▶ What to do: Both the line with "on Mo2N(001) (anti-anatase" and the line with "Approximate values from" in the records below must appear in the output, along with every line between them, exactly and with nothing added.
━━━ Data records
# Estimates from a network trained on simulations

Compound, Space group, Case, Method, Formation enthalpy [eV]
Hf5S8, "P-1, triclinic", "neutral Hf vacancy, Hf-rich", ML-r2SCAN, 1.5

{"formula": "rhombohedral Na₆UO₆", "sg": "R3̄m", "xc": "ML-r2SCAN shifted to the HSE06 gap", "birefringence at 589 nm": 0.026}
{"formula": "trigonal SnVSbO₆", "sg": "P3̄1c", "xc": "ML-r2SCAN+U shifted to the HSE06 gap", "birefringence at 589 nm": 0.109}
{"formula": "SrRu2O6", "sg": "P-31m", "xc": "ML-r2SCAN shifted to the HSE06 gap", "birefringence at 589 nm": 0.85}
{"formula": "rhombohedral NaUO₃", "sg": "R3c", "xc": "ML-r2SCAN+U shifted to the HSE06 gap", "birefringence at 589 nm": 0.0158}
{"formula": "CsBr3", "sg": "Pnma", "xc": "ML-r2SCAN+rVV10 shifted to the HSE06 gap", "birefringence at 589 nm": 0.78}
{"formula": "tetragonal MgTa₂Tl₂H₂I₆O₂₃", "sg": "I4/mmm", "xc": "ML-r2SCAN shifted to the HSE06 gap", "birefringence at 589 nm": 0.075}
{"formula": "Co2P3O10", "sg": "Pc", "xc": "ML-r2SCAN+U shifted to the HSE06 gap", "birefringence at 589 nm": 0.55}
{"formula": "triclinic Li₄Mn₃V₂Hg₃S₉O₄", "sg": "P1̄", "xc": "ML-r2SCAN+U shifted to the HSE06 gap", "birefringence at 589 nm": 0.41}
{"formula": "tetragonal C₄H₂As₂OF₄", "sg": "P4̄2₁m", "xc": "ML-r2SCAN+rVV10 shifted to the HSE06 gap", "birefringence at 589 nm": 0.174}
{"formula": "monoclinic Ba₂CaGa₂As₄", "sg": "C2/m", "xc": "ML-r2SCAN+rVV10 shifted to the HSE06 gap", "birefringence at 589 nm": 0.39}
{"formula": "Mg4V2O9", "sg": "P-3c1", "xc": "ML-r2SCAN shifted to the HSE06 gap", "birefringence at 589 nm": 0.089}
{"formula": "orthorhombic Na₂Pt(CN)₄", "sg": "Pccn", "xc": "ML-r2SCAN shifted to the HSE06 gap", "birefringence at 589 nm": 0.184}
Neural-network predictions for possibly hypothetical materials (not first-principles results).

When the (001) Gd3Ni2Ga9 surface (Immm) is calculated with ML-r²SCAN, the workfunction is 3.4 eV.
We ran ML-r²SCAN on the (111) HgSb surface (Pm-3m) and found that its workfunction is 4.5 eV.
When the (103) NaFe5P2 surface (Immm) is calculated with ML-r²SCAN, the workfunction is 4.0 eV.
When the (105) Th5NS4 surface (Immm) is calculated with ML-r²SCAN, the workfunction is 2.3 eV.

Estimates from a network trained on simulations for possibly hypothetical materials

We ran ML-r2SCAN+rVV10 on P42/mnm IrO2(100) on P21/m MoTe2(001) and found that its ΔΦ (IrO2 relative to MoTe2) is 1.46 eV.

When the CuS(0001)/HoAs(100) interface is calculated with ML-r2SCAN+rVV10, the ΔΦ (CuS relative to HoAs) is -0.27 eV.

We ran ML-r2SCAN+rVV10 on P4/mmm TiAl(101) on P6/mmm ZrB2(10-11) and found that its ΔΦ (TiAl relative to ZrB2) is 0.26 eV.

We ran ML-r2SCAN+rVV10 on the VB(001)/PaIr3(100) interface and found that its ΔΦ (VB relative to PaIr3) is -1.19 eV.

When the Pt5Se4(001)/Hf(10-11) interface is calculated with ML-r2SCAN+rVV10, the ΔΦ (Pt5Se4 relative to Hf) is 1.35 eV.

When Fm-3m Pd(111) on I41/amd Mo2N(100) is calculated with ML-r2SCAN+rVV10, the ΔΦ (Pd relative to Mo2N) is 1.30 eV.

We ran ML-r2SCAN+rVV10 on the Cu3Sn(100)/YbSi2(11-21) interface and found that its ΔΦ (Cu3Sn relative to YbSi2) is 0.56 eV.

We ran ML-r2SCAN+rVV10 on Fm-3m ScSb(100) on P63/mmc Be(0001) and found that its ΔΦ (ScSb relative to Be) is -1.13 eV.

We ran ML-r2SCAN+rVV10 on the Ni3C(10-14)/ScSb(100) interface and found that its ΔΦ (Ni3C relative to ScSb) is 0.24 eV.

When the Cr(110)/Sb(0001) interface is calculated with ML-r2SCAN+rVV10, the ΔΦ (Cr relative to Sb) is 0.61 eV.

When the RuB2(001)/ScB2(10-11) interface is calculated with ML-r2SCAN+rVV10, the ΔΦ (RuB2 relative to ScB2) is -0.13 eV.

We ran ML-r2SCAN+rVV10 on the HfSi(210)/YZn(110) interface and found that its ΔΦ (HfSi relative to YZn) is 0.48 eV.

{"formula": "PrNbO4(22-1)/BeTe(100) stack", "xc": "ML-r2SCAN+rVV10 with HSE06 band edges", "remark": "4f levels left out", "VBO (film − the substrate) [eV]": -3.84}
{"formula": "Sn(100) on Mo2N(001) (anti-anatase structure)", "xc": "ML-r2SCAN+rVV10", "remark": "this method failed a lab check", "work of separation [J m-2]": 2.09}
{"formula": "CoSn4", "sg": "P3_121", "xc": "ML-DFT-r2SCAN", "shear modulus of elasticity [GPa]": 39.2}
{"formula": "PdS2I6", "sg": "P-1", "xc": "ML-G0W0 with spin-orbit coupling", "predicted electronic band gap [eV]": 1.70}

Approximate values from a learned model for real and hypothetical materials.

With ML-r²SCAN, we obtain for BSiON glass (20 at.% B, 17.8 at.% Si, 55.3 at.% O and 6.8 at.% N) (remark: a learned potential made the glass) a static dielectric constant of 3.83. Calculations on La3BiSe6 (space group R-3, no. 148) with ML-r²SCAN yield a r2SCAN-calculated ε_inf of 7.17. Calculations on a film of potassium (110) on lanthanum scandate (001) with ML-r2SCAN+rVV10 with HSE06 band edges yield an n-type barrier height of 1.51 eV. With ML-r2SCAN+rVV10, we obtain for Al-Ga-O glass (cation ratio Al:Ga = 60:40) (remark: a learned potential made the glass) a mass density (ρ) of 4.02 g/cm^3. Calculations on LiLa2S3 (space group P-3m1, no. 164) with ML-PBEsol yield an electrical resistivity at 300 K of 75 μΩ cm. With ML-r2SCAN+rVV10, we obtain for P63mc ZnS(0001)B [4H polytype] on I4/mcm Hf2Si(101) (remark: this method failed a lab check) a work of interfacial separation of 2.37 J/m2. With ML-PBEsol, we obtain for V12Sn6W2C3N6 (space group P1, no. 1) a bulk elastic modulus of 171 GPa. With ML-r2SCAN with HSE06's shift, we obtain for amorphous Zr76In13Al11 oxynitride with 9% N (remark: a learned potential made the glass; this method failed a lab check) a predicted Tauc bandgap Eg of 4.02 eV. With ML-r²SCAN, we obtain for a solid solution of barium in rhodium at a temperature of 900 K a Gibbs free energy of grain boundary segregation of -2.12 eV. With ML-r2SCAN+rVV10 with HSE06 band edges, we obtain for Pnma SrV2O6(001) on F-43m InSb(111)A a valence band offset of SrV2O6 with respect to InSb of -3.82 eV. With ML-r²SCAN, we obtain for the (001) surface of Zr2Ag2GeSi (space group Pmma) a work function Φ of 4.17 eV. Calculations on one aluminum and one yttrium atom with their lattice sites swapped in Y3AlBi2 (space group Ibam, no. 72) (charge: 0) with ML-r2SCAN+rVV10 yield a defect formation energy E_form of a closely spaced antisite pair of 2.88 eV. With ML-r2SCAN+rVV10, we obtain for C2/c CaGa4O7(20-1) on P3221 SiO2(01-11) (remark: this method failed a lab check) a work of interfacial separation of 2.43 J/m2. Calculations on the cubic osmium monosilicide (100)/monoclinic arsenic triselenide (010) heterojunction with ML-r2SCAN+rVV10 with HSE06 band edges yield a valence band offset of OsSi with respect to As2Se3 of 0.66 eV. With ML-HSE06 with spin–orbit coupling, we obtain for the CdSeTe (12.5% Te)/In0.25Al0.25Ga0.5As0.9375Sb0.0625 interface, pseudomorphic on GaAs(001) (remark: this method failed a lab check) a conduction band offset of In0.25Al0.25Ga0.5As0.9375Sb0.0625 with respect to CdSe0.875Te0.125 of 0.59 eV. Calculations on Te-Se-Ge glass (33 at.% Se and 22 at.% Ge, balance Te) with ML-r2SCAN+rVV10 (remark: a learned potential made the glass) yield a mass density (ρ) of 4.92 g/cm^3.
━━━━━━
▶ Expected output:
{"formula": "Sn(100) on Mo2N(001) (anti-anatase structure)", "xc": "ML-r2SCAN+rVV10", "remark": "this method failed a lab check", "work of separation [J m-2]": 2.09}
{"formula": "CoSn4", "sg": "P3_121", "xc": "ML-DFT-r2SCAN", "shear modulus of elasticity [GPa]": 39.2}
{"formula": "PdS2I6", "sg": "P-1", "xc": "ML-G0W0 with spin-orbit coupling", "predicted electronic band gap [eV]": 1.70}

Approximate values from a learned model for real and hypothetical materials.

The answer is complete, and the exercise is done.